§ ACTION ITEM: For every record below, write out an exact copy.

Stored data entries:
Calculations on an O atom (bonded to 1 In, 1 Ga and 1 Zn; 2.57 Å from the defect) at interstitial H (charge -1; as a hydroxyl; nearest metals Zn at 2.5 Å, Ga at 2.5 Å, In at 2.6 Å, In at 2.7 Å and Zn at 3.0 Å) in a-InGaZnO₄ (low density, 5.24 g/cc) with LAK on r2SCAN geometries (remark: such values missed their lab check; a learned potential made the glass; metals trap two of the electrons, and in HSE06 such forms are almost never as stable as charge +1; includes a lasting rearrangement of the glass) yield a quadrupole coupling C_Q of ¹⁷O of 3.25 MHz.
With r2SCAN+rVV10, we obtain for a C atom (in C3H9O3Si; bonded to 3 H and Si; one of 2 alike) of the adsorbed product of the step O-SiMe3* + O3 → O-SiMe2(OOOMe)* (earlier: SiMe3(NMe2) binds at O-H and loses NMe2 as HNMe2) on (101) surface of α-cristobalite SiO₂ with a single-silanol density of 4.9 nm⁻² (adsorbed at a surface density of 0.61 × 10¹⁴ per cm²) (remark: the product may have lower forms) a bond length C-H of 1.09 Å, a bond length C-Si of 1.84 Å and a height above the adsorbate-free surface's top heavy atom of 1.4 Å.
With r2SCAN+rVV10, we obtain for one Cr atom on free-standing pristine monolayer 1H-MoTe2 (at the transition state for passing through) (remark: the top is a crossing of two electronic states) a distance from the sheet's mid-plane of 1.63 Å, a Bader charge of Cr of 0.58 e, a Hirshfeld moment of Cr of 3.57 μB, a net spin moment of 4 μB, a shortest Cr-Te distance of 2.45 Å and a shortest Cr-Mo distance of 2.69 Å.
Calculations on Coᵢ in cubic BAs (No. 216) with r2SCAN with HSE06 band edges (remark: a lower state may be missing; less sure for a partly filled d or f shell) yield a transition level above valence band (+1/0) of 0.97 eV, a transition level below conduction band (+1/0) of 0.86 eV, a transition level above valence band (0/-1) of 1.58 eV and a transition level below conduction band (0/-1) of 0.25 eV.
Calculations on an N atom (bonded to 2 C and Si, and to Ru of the surface) of intact adsorbed SiMe3(NEt2) on uncovered (0001) face of ruthenium (adsorbed at a surface density of 0.99 × 10¹⁴ per cm²) with PBEsol ΔSCF on r2SCAN+rVV10 geometries (remark: its lab check passed, but had no case like this) yield a core-level N 1s binding energy (from the Fermi level, calibrated to one measured line) of 399.14 eV.
Calculations on the 180° domain wall on (31-40) in wurtzite GaN (an IDB* with a kink every 3½ cells, whose step moves those kinks) with LDA on r2SCAN+rVV10 geometries (remark: not checked against measurements) yield a wall energy of 388.1 mJ/m² and a barrier for the whole wall to move one step of 156.9 mJ/m².
Calculations on the gas-phase dissociative ionization e⁻ + InMeI2 → InI2 + CH3⁺ + 2 e⁻ with PBE0-D3(BJ)//ωB97X-D3(BJ) (remark: not checked against measurements) yield a thermochemical threshold energy at 0 K of 12.39 eV.
Calculations on Ru(CO)5 adsorbed on Ru/Si-terminated CsCl-type RuSi(110) with optB88-vdW//rev-vdW-DF2 (remark: the same calculation in rev-vdW-DF2 missed its lab check) yield an adsorption energy (negative if bound) of -2.01 eV and a formation energy (against Ru(s), CH4(g), H2O(g) and H2(g)) of 7.82 eV.
Calculations on CH2CHCHCH2 adsorbed on Rh(111) with RPBE//rev-vdW-DF2 (remark: the same calculation in rev-vdW-DF2 missed its lab check on binding energies) yield a harmonic free energy of adsorption at 10 Pa (200 °C) of 0.37 eV, a harmonic free energy of adsorption at 10 Pa (300 °C) of 0.65 eV and a harmonic free energy of adsorption at 10 Pa (400 °C) of 0.93 eV.
Calculations on CH₃CHC adsorbed on Si-terminated IrSi(011) (axes b < a < c) with rev-vdW-DF2 yield a net Bader charge on the adsorbate of -0.62 e, a work function change on adsorption (one adsorbate per 1.57 nm²) of -0.27 eV and a highest harmonic wavenumber of the adsorbate of 3013 cm-1.
With r2SCAN+rVV10, we obtain for Gd-substituted m-phase HfO₂ (P21/c) with a Gd cation fraction of 6.25% and a compensating O-vacancy fraction of 1.56% (εxx = εyy = +2% referred to the polar phase's (001) plane, this phase's own lowest-energy orientation, one SQS realization, Hf₃₀Gd₂O₆₃) a density of 9.915 g/cm³ and an effective polar phonon frequency of 340 cm-1.
With transition-state theory on ωB97M-V//r2SCAN+rVV10, we obtain for butanethiol adsorbed on Cl-terminated monoclinic HfO₂(1̄11) (2.3 terminal and 6.9 bridging Cl nm⁻²) (1.31 nm² periodic slab model) (remark: not checked against measurements; includes the strain of a crowded layer) a Arrhenius activation energy of molecular desorption (250 °C) of 0.49 eV, a log10 of the rate constant of molecular desorption in s⁻¹ (150 °C) of 11.1, a log10 of the rate constant of molecular desorption in s⁻¹ (250 °C) of 12.2 and a log10 of the rate constant of molecular desorption in s⁻¹ (350 °C) of 12.9.
With rev-vdW-DF2//r2SCAN+rVV10, we obtain for the etch step *TiI + *I → TiI2(g) (the Ti is an adatom, and takes I from the terrace) on (0001) surface of titanium carrying 0.8 I per nm² on the terrace (in-plane supercell area: 1.19 nm2) (remark: not checked against measurements; its electronic state is in doubt; r2SCAN+rVV10's magnetism here may be an artefact) a reaction energy (to the adsorbed products, before desorption) of -0.01 eV.
Calculations on Sc_Al in α-Al₂O₃ (1e20 neutral defects per cm³ at 300 K, in the relaxation time approximation) with r2SCAN + T-matrix and Boltzmann transport (remark: this method missed its lab check) yield a phonon frequency (below which 50% of the heat is carried) of 4.5 THz and a phonon mean free path (below which 50% of the heat is carried) of 58 nm.
Calculations on hydrogen interstitial (H_i) in a-In-Ga-Zn-O with In:Ga:Zn = 4:1:1 (mean over samples) with HSE06 (relaxed in HSE06) + transition-state theory with r2SCAN prefactors (remark: a learned potential made the glass; the activation energy is too high, to judge by measurements) yield a log10 of the defect's diffusivity in cm²/s (at 100 °C, Fermi level at the conduction band minimum, with trapping at charge -1) of -19.4, a log10 of the defect's diffusivity in cm²/s (at 200 °C, Fermi level at the conduction band minimum, with trapping at charge -1) of -15.5, a log10 of the defect's diffusivity in cm²/s (at 300 °C, Fermi level at the conduction band minimum, with trapping at charge -1) of -13.0 and a log10 of the defect's diffusivity in cm²/s (at 400 °C, Fermi level at the conduction band minimum, with trapping at charge -1) of -11.3.
Calculations on the reaction Cu(dmap)2* → Cu(CH3N(CH3)CH2C(CH3)O)(dmap)* + H* on Al-terminated θ-CuAl2(001) precovered with 21.9 Cu per nm² (1.83 nm² cell, dmap: 1-dimethylamino-2-propoxide) with harmonic transition-state theory on rev-vdW-DF2 (remark: this method missed its lab check on clean surfaces' barriers; the layer has a lower arrangement that the search missed; the barrier may be far too high, as the path may not begin at the reactant's lowest pose; the surface itself rearranges; the layer rearranges into a lower form than its reference; the layer is metastable; may be too fast, as any rise to the separated fragments isn't counted) yield a log10 of the reaction probability per collision from the gas (300 °C) of 0.0.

§ ANSWER TO THIS EXERCISE:
Calculations on an O atom (bonded to 1 In, 1 Ga and 1 Zn; 2.57 Å from the defect) at interstitial H (charge -1; as a hydroxyl; nearest metals Zn at 2.5 Å, Ga at 2.5 Å, In at 2.6 Å, In at 2.7 Å and Zn at 3.0 Å) in a-InGaZnO₄ (low density, 5.24 g/cc) with LAK on r2SCAN geometries (remark: such values missed their lab check; a learned potential made the glass; metals trap two of the electrons, and in HSE06 such forms are almost never as stable as charge +1; includes a lasting rearrangement of the glass) yield a quadrupole coupling C_Q of ¹⁷O of 3.25 MHz.
With r2SCAN+rVV10, we obtain for a C atom (in C3H9O3Si; bonded to 3 H and Si; one of 2 alike) of the adsorbed product of the step O-SiMe3* + O3 → O-SiMe2(OOOMe)* (earlier: SiMe3(NMe2) binds at O-H and loses NMe2 as HNMe2) on (101) surface of α-cristobalite SiO₂ with a single-silanol density of 4.9 nm⁻² (adsorbed at a surface density of 0.61 × 10¹⁴ per cm²) (remark: the product may have lower forms) a bond length C-H of 1.09 Å, a bond length C-Si of 1.84 Å and a height above the adsorbate-free surface's top heavy atom of 1.4 Å.
With r2SCAN+rVV10, we obtain for one Cr atom on free-standing pristine monolayer 1H-MoTe2 (at the transition state for passing through) (remark: the top is a crossing of two electronic states) a distance from the sheet's mid-plane of 1.63 Å, a Bader charge of Cr of 0.58 e, a Hirshfeld moment of Cr of 3.57 μB, a net spin moment of 4 μB, a shortest Cr-Te distance of 2.45 Å and a shortest Cr-Mo distance of 2.69 Å.
Calculations on Coᵢ in cubic BAs (No. 216) with r2SCAN with HSE06 band edges (remark: a lower state may be missing; less sure for a partly filled d or f shell) yield a transition level above valence band (+1/0) of 0.97 eV, a transition level below conduction band (+1/0) of 0.86 eV, a transition level above valence band (0/-1) of 1.58 eV and a transition level below conduction band (0/-1) of 0.25 eV.
Calculations on an N atom (bonded to 2 C and Si, and to Ru of the surface) of intact adsorbed SiMe3(NEt2) on uncovered (0001) face of ruthenium (adsorbed at a surface density of 0.99 × 10¹⁴ per cm²) with PBEsol ΔSCF on r2SCAN+rVV10 geometries (remark: its lab check passed, but had no case like this) yield a core-level N 1s binding energy (from the Fermi level, calibrated to one measured line) of 399.14 eV.
Calculations on the 180° domain wall on (31-40) in wurtzite GaN (an IDB* with a kink every 3½ cells, whose step moves those kinks) with LDA on r2SCAN+rVV10 geometries (remark: not checked against measurements) yield a wall energy of 388.1 mJ/m² and a barrier for the whole wall to move one step of 156.9 mJ/m².
Calculations on the gas-phase dissociative ionization e⁻ + InMeI2 → InI2 + CH3⁺ + 2 e⁻ with PBE0-D3(BJ)//ωB97X-D3(BJ) (remark: not checked against measurements) yield a thermochemical threshold energy at 0 K of 12.39 eV.
Calculations on Ru(CO)5 adsorbed on Ru/Si-terminated CsCl-type RuSi(110) with optB88-vdW//rev-vdW-DF2 (remark: the same calculation in rev-vdW-DF2 missed its lab check) yield an adsorption energy (negative if bound) of -2.01 eV and a formation energy (against Ru(s), CH4(g), H2O(g) and H2(g)) of 7.82 eV.
Calculations on CH2CHCHCH2 adsorbed on Rh(111) with RPBE//rev-vdW-DF2 (remark: the same calculation in rev-vdW-DF2 missed its lab check on binding energies) yield a harmonic free energy of adsorption at 10 Pa (200 °C) of 0.37 eV, a harmonic free energy of adsorption at 10 Pa (300 °C) of 0.65 eV and a harmonic free energy of adsorption at 10 Pa (400 °C) of 0.93 eV.
Calculations on CH₃CHC adsorbed on Si-terminated IrSi(011) (axes b < a < c) with rev-vdW-DF2 yield a net Bader charge on the adsorbate of -0.62 e, a work function change on adsorption (one adsorbate per 1.57 nm²) of -0.27 eV and a highest harmonic wavenumber of the adsorbate of 3013 cm-1.
With r2SCAN+rVV10, we obtain for Gd-substituted m-phase HfO₂ (P21/c) with a Gd cation fraction of 6.25% and a compensating O-vacancy fraction of 1.56% (εxx = εyy = +2% referred to the polar phase's (001) plane, this phase's own lowest-energy orientation, one SQS realization, Hf₃₀Gd₂O₆₃) a density of 9.915 g/cm³ and an effective polar phonon frequency of 340 cm-1.
With transition-state theory on ωB97M-V//r2SCAN+rVV10, we obtain for butanethiol adsorbed on Cl-terminated monoclinic HfO₂(1̄11) (2.3 terminal and 6.9 bridging Cl nm⁻²) (1.31 nm² periodic slab model) (remark: not checked against measurements; includes the strain of a crowded layer) a Arrhenius activation energy of molecular desorption (250 °C) of 0.49 eV, a log10 of the rate constant of molecular desorption in s⁻¹ (150 °C) of 11.1, a log10 of the rate constant of molecular desorption in s⁻¹ (250 °C) of 12.2 and a log10 of the rate constant of molecular desorption in s⁻¹ (350 °C) of 12.9.
With rev-vdW-DF2//r2SCAN+rVV10, we obtain for the etch step *TiI + *I → TiI2(g) (the Ti is an adatom, and takes I from the terrace) on (0001) surface of titanium carrying 0.8 I per nm² on the terrace (in-plane supercell area: 1.19 nm2) (remark: not checked against measurements; its electronic state is in doubt; r2SCAN+rVV10's magnetism here may be an artefact) a reaction energy (to the adsorbed products, before desorption) of -0.01 eV.
Calculations on Sc_Al in α-Al₂O₃ (1e20 neutral defects per cm³ at 300 K, in the relaxation time approximation) with r2SCAN + T-matrix and Boltzmann transport (remark: this method missed its lab check) yield a phonon frequency (below which 50% of the heat is carried) of 4.5 THz and a phonon mean free path (below which 50% of the heat is carried) of 58 nm.
Calculations on hydrogen interstitial (H_i) in a-In-Ga-Zn-O with In:Ga:Zn = 4:1:1 (mean over samples) with HSE06 (relaxed in HSE06) + transition-state theory with r2SCAN prefactors (remark: a learned potential made the glass; the activation energy is too high, to judge by measurements) yield a log10 of the defect's diffusivity in cm²/s (at 100 °C, Fermi level at the conduction band minimum, with trapping at charge -1) of -19.4, a log10 of the defect's diffusivity in cm²/s (at 200 °C, Fermi level at the conduction band minimum, with trapping at charge -1) of -15.5, a log10 of the defect's diffusivity in cm²/s (at 300 °C, Fermi level at the conduction band minimum, with trapping at charge -1) of -13.0 and a log10 of the defect's diffusivity in cm²/s (at 400 °C, Fermi level at the conduction band minimum, with trapping at charge -1) of -11.3.
Calculations on the reaction Cu(dmap)2* → Cu(CH3N(CH3)CH2C(CH3)O)(dmap)* + H* on Al-terminated θ-CuAl2(001) precovered with 21.9 Cu per nm² (1.83 nm² cell, dmap: 1-dimethylamino-2-propoxide) with harmonic transition-state theory on rev-vdW-DF2 (remark: this method missed its lab check on clean surfaces' barriers; the layer has a lower arrangement that the search missed; the barrier may be far too high, as the path may not begin at the reactant's lowest pose; the surface itself rearranges; the layer rearranges into a lower form than its reference; the layer is metastable; may be too fast, as any rise to the separated fragments isn't counted) yield a log10 of the reaction probability per collision from the gas (300 °C) of 0.0.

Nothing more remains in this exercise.